## Task goal
In the following material, identify every line holding the string "lowest" and return it.

## Input for this task
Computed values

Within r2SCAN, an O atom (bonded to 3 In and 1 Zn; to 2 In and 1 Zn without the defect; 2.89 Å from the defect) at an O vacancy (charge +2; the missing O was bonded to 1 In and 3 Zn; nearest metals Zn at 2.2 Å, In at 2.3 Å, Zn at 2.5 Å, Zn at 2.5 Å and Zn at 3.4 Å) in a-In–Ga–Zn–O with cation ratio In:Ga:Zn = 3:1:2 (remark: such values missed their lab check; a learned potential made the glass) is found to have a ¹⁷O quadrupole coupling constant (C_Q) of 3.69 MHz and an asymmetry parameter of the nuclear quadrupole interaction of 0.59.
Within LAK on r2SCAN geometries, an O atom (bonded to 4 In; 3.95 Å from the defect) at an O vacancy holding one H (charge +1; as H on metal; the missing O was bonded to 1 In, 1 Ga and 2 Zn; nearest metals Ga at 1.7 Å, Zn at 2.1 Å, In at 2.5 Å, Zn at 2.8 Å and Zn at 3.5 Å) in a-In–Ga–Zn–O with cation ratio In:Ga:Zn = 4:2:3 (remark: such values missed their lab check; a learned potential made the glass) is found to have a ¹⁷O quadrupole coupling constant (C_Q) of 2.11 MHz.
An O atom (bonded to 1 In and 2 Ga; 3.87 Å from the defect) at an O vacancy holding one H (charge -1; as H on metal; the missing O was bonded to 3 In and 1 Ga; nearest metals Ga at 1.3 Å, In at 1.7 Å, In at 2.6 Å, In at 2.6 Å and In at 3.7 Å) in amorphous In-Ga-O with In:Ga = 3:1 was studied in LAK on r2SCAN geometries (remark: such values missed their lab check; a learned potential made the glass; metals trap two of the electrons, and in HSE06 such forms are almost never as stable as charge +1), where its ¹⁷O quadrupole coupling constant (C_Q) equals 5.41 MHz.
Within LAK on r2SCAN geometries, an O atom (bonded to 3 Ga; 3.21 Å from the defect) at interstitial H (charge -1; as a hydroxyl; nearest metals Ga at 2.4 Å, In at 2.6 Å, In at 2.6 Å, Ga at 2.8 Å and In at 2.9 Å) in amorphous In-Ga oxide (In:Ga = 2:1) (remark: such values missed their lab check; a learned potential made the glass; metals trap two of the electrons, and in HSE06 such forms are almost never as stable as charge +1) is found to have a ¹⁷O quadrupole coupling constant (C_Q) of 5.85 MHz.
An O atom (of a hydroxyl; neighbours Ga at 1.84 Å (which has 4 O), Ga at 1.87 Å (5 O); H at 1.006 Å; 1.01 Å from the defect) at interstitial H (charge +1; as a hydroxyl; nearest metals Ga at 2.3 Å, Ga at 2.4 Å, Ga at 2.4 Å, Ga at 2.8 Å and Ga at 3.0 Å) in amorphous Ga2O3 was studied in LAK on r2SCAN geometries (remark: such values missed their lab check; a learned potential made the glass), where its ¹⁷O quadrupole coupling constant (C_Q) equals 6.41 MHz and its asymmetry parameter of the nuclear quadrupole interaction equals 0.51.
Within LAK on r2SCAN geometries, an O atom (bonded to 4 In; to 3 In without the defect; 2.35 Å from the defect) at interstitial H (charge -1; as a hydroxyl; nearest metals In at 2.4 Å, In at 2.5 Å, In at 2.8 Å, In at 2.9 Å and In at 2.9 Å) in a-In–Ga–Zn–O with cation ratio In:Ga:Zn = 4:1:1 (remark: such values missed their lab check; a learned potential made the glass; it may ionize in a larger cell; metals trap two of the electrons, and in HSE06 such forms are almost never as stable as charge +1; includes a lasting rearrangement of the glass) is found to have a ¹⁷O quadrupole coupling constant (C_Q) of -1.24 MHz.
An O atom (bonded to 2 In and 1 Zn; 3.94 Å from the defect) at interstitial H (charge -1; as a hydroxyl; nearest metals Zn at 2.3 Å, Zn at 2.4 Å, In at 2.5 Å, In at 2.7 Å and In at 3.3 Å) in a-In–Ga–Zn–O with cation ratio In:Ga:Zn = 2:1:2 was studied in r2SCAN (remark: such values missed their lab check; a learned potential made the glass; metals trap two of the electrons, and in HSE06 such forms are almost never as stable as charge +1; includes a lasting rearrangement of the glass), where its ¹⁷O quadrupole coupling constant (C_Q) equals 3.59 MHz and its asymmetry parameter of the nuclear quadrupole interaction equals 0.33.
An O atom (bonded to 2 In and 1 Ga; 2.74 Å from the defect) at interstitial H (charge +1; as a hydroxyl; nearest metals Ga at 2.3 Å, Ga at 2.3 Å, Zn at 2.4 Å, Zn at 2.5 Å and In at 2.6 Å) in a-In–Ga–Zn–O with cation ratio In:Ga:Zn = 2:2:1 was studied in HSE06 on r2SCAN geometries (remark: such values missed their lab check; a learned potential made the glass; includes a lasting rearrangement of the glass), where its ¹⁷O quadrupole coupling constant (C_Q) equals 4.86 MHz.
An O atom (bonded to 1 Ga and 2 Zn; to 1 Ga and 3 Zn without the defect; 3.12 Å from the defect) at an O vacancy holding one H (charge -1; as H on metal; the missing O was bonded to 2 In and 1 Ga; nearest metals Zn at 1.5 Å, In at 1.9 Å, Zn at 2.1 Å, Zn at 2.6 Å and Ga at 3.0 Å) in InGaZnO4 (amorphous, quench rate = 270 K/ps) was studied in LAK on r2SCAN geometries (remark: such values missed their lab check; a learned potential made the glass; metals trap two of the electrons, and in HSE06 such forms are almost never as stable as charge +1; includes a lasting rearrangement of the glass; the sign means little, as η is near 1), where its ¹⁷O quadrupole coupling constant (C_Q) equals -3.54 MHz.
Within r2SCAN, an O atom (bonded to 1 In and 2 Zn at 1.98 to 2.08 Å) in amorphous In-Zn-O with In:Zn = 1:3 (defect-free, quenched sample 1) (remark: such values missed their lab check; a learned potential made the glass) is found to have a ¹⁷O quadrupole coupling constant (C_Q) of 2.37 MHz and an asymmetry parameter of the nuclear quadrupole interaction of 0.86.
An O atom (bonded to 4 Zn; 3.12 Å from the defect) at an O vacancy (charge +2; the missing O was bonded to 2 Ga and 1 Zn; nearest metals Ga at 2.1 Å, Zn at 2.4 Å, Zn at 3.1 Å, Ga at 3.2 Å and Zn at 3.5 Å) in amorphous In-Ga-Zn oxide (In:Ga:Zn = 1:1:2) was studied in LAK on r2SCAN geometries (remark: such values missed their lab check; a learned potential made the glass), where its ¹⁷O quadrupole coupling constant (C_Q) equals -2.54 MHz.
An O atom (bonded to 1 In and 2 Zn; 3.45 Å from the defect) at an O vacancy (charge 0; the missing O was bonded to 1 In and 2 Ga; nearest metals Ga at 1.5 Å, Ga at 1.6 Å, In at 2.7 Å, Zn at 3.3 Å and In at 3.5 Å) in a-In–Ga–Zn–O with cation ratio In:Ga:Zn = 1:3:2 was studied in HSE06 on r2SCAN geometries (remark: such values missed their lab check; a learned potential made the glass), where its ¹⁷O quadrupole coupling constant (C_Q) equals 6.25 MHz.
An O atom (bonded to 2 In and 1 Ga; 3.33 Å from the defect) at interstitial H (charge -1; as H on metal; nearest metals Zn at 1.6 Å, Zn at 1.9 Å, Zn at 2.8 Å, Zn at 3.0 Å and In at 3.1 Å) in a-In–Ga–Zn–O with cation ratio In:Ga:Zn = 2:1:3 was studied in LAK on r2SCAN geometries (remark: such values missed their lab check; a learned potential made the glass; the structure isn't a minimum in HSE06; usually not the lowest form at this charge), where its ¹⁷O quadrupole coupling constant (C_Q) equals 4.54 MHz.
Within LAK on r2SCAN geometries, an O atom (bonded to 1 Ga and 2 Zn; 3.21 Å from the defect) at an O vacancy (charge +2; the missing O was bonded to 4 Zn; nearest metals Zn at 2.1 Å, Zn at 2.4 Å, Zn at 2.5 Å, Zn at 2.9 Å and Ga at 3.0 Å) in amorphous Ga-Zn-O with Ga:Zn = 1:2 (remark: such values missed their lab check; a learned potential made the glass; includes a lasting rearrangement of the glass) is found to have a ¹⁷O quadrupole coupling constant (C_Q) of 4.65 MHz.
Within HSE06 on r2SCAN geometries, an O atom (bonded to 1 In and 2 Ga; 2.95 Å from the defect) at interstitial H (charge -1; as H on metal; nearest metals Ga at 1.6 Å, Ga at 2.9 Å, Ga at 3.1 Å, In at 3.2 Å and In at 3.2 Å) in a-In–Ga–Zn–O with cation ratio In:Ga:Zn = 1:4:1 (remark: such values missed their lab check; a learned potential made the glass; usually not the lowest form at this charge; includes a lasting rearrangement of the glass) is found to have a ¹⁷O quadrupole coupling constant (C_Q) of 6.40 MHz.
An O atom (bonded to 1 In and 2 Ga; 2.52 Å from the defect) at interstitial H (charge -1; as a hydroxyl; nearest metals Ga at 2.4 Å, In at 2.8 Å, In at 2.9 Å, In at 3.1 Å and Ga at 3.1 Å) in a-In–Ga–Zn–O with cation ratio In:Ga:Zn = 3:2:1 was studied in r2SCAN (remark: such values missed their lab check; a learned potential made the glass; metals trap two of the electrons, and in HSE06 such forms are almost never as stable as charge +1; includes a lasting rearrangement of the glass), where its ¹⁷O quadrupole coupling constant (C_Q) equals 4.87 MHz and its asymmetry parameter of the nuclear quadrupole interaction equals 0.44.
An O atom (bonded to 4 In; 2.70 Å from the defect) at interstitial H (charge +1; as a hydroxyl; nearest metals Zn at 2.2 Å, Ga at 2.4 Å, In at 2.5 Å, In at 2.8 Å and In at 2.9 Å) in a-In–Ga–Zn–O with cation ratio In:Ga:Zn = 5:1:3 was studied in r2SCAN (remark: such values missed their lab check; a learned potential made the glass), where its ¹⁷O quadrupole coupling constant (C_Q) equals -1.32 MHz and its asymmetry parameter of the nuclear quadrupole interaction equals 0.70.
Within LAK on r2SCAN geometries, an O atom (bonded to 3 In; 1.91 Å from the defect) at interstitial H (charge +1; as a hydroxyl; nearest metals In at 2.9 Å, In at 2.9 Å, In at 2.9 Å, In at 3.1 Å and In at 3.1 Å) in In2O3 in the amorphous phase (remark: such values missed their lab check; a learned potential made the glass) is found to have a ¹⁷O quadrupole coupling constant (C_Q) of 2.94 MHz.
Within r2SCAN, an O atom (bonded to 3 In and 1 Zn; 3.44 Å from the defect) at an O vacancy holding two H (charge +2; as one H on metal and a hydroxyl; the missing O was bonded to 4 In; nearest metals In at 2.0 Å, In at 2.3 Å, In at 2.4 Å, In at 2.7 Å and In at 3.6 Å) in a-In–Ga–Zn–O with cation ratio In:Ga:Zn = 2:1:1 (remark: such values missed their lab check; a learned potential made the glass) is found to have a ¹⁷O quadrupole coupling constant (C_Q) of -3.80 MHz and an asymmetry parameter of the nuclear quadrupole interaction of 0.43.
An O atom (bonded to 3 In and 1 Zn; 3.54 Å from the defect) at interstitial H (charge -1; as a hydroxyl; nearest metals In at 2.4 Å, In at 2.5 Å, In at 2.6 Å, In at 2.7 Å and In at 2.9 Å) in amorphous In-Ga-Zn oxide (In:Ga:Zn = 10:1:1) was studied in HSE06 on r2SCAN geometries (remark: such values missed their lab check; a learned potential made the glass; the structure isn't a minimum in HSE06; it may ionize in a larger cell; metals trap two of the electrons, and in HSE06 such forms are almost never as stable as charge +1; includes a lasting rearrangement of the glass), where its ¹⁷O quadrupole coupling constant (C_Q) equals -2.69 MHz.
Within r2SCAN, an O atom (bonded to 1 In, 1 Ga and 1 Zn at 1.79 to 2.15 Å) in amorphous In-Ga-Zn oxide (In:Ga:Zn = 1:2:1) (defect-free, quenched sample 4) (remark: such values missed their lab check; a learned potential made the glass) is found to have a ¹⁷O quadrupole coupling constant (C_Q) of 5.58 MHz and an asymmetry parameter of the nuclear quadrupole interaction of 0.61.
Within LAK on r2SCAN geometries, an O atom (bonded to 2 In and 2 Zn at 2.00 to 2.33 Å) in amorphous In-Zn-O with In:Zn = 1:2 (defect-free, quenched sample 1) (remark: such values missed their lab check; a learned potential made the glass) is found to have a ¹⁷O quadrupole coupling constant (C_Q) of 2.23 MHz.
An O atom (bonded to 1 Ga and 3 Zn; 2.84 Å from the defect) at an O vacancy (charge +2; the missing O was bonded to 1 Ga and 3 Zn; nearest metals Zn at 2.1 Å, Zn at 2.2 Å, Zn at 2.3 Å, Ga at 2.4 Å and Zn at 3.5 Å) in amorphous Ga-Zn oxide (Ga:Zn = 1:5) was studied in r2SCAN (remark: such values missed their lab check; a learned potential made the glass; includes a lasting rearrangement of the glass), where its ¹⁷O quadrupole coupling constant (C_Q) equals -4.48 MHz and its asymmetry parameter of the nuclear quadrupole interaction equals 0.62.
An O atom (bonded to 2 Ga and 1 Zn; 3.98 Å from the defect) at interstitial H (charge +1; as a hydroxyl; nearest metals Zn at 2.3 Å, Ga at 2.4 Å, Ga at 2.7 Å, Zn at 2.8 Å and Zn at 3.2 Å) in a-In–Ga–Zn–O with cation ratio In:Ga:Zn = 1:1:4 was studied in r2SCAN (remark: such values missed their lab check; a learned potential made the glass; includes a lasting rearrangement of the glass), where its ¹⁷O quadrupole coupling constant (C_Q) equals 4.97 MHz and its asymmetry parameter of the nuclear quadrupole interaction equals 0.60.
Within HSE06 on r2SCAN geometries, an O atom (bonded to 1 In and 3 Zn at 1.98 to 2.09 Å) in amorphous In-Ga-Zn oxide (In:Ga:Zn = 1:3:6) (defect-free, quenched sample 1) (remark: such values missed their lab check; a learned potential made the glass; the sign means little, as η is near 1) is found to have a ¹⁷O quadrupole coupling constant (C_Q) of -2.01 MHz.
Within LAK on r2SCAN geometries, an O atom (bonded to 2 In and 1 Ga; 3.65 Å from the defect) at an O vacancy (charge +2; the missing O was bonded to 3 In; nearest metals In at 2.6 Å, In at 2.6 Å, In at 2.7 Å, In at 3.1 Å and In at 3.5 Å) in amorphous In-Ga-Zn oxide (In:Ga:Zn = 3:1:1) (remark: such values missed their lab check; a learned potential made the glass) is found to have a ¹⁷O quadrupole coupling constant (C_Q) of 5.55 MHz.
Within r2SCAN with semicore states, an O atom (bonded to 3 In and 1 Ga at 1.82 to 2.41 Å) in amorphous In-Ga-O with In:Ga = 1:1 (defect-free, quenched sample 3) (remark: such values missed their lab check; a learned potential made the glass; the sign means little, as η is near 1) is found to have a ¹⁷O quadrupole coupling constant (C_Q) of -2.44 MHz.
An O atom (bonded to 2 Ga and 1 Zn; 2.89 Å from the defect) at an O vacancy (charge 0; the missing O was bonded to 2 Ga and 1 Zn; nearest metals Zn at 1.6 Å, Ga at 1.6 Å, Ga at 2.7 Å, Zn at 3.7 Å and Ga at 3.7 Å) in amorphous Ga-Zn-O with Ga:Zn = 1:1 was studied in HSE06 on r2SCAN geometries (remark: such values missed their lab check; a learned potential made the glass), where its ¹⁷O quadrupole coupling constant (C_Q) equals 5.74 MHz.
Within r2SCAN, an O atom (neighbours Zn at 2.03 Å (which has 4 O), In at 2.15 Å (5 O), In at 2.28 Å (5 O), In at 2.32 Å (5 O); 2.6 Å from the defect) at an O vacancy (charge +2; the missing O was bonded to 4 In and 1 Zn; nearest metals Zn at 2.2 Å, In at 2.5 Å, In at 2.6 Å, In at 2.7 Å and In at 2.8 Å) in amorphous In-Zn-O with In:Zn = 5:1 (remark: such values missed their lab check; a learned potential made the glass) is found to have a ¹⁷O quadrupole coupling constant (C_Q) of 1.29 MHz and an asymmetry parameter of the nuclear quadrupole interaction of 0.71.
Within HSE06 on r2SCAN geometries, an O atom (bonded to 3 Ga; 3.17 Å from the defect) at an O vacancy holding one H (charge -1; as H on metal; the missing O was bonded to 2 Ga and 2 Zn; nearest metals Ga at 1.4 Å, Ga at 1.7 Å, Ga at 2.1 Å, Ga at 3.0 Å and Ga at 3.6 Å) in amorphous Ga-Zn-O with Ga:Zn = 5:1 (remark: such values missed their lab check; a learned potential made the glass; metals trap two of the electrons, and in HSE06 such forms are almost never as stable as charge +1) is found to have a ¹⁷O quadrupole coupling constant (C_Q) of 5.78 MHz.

## Result of the exercise
An O atom (bonded to 2 In and 1 Ga; 3.33 Å from the defect) at interstitial H (charge -1; as H on metal; nearest metals Zn at 1.6 Å, Zn at 1.9 Å, Zn at 2.8 Å, Zn at 3.0 Å and In at 3.1 Å) in a-In–Ga–Zn–O with cation ratio In:Ga:Zn = 2:1:3 was studied in LAK on r2SCAN geometries (remark: such values missed their lab check; a learned potential made the glass; the structure isn't a minimum in HSE06; usually not the lowest form at this charge), where its ¹⁷O quadrupole coupling constant (C_Q) equals 4.54 MHz.
Within HSE06 on r2SCAN geometries, an O atom (bonded to 1 In and 2 Ga; 2.95 Å from the defect) at interstitial H (charge -1; as H on metal; nearest metals Ga at 1.6 Å, Ga at 2.9 Å, Ga at 3.1 Å, In at 3.2 Å and In at 3.2 Å) in a-In–Ga–Zn–O with cation ratio In:Ga:Zn = 1:4:1 (remark: such values missed their lab check; a learned potential made the glass; usually not the lowest form at this charge; includes a lasting rearrangement of the glass) is found to have a ¹⁷O quadrupole coupling constant (C_Q) of 6.40 MHz.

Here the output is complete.